▶ TASK OBJECTIVE
How many lines of the data hold the word "learned"? State the number and nothing else.

▶ DATA SEGMENT
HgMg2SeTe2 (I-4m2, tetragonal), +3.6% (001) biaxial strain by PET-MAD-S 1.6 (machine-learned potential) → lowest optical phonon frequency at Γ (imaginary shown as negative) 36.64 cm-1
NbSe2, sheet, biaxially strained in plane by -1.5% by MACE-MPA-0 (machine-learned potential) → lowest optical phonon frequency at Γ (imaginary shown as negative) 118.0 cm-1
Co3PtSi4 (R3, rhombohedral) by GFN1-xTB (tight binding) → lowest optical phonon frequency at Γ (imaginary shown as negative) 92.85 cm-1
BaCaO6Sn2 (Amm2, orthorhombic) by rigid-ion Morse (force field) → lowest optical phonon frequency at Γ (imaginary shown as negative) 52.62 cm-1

▶ THE COMPLETED TASK
2